• [Task prompt] In the records below, which lines include "ordered"? Copy them.

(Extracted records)
Estimates, from a fitted model

For each compound: ML-estimated elastic constant c12 [GPa]; ML-estimated Debye temperature [kelvins]; ML-estimated highest Raman-active frequency [cm⁻¹]; ML-estimated thermal conductivity [W/(m K)]
MnCl1.2F0.8 (space group Fm-3m, #225): 42.2 294 380 2.39
Y0.23Hf0.77O1.909: 112 468 790 2.27
GdEu2: 13.8 129 110 2.72
Eu0.92Yb0.08C10: 79 574 1600 32.8
Fe0.16Ag0.84: 86 221 190 45.4
TiW8 (space group I4/mmm, #139): 193 364 300 98
RbSrBe2F7: 23.1 335 830 1.48
Pt0.96Au0.04: 242 234 190 55
AgC: 39.1 257 1400 18.4
Si0.8Cr0.2 (space group P6_3/mmc, #194): 59 739 460 11.2
Ca2TiBi2O7: 55 328 760 1.16
Cs2RuF6: 14.2 174 610 1.00
Zr0.04Nb0.96: 129 268 230 33.0
Si3C6.2Te0.8: 84 611 1300 26.0
NaGaSe2: 26.6 207 260 1.62
ZrSb: 67 300 230 10.4
Se0.95S0.05: 7.0 150 350 1.06
K2Li2O4Si: 32.9 478 930 1.67
ordered K0.5Cs0.5Cl: 7.9 176 140 1.38
CeAl12: 41.5 435 370 31.9
EuSI: 16.0 170 270 1.50
Rb4SrIr2BrF13: 19.6 196 580 0.98
K0.8Na0.2F: 16.6 349 250 3.62
ordered Zr5As1.5P0.5: 90 297 340 3.12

• [Exercise result]
ordered K0.5Cs0.5Cl: 7.9 176 140 1.38
ordered Zr5As1.5P0.5: 90 297 340 3.12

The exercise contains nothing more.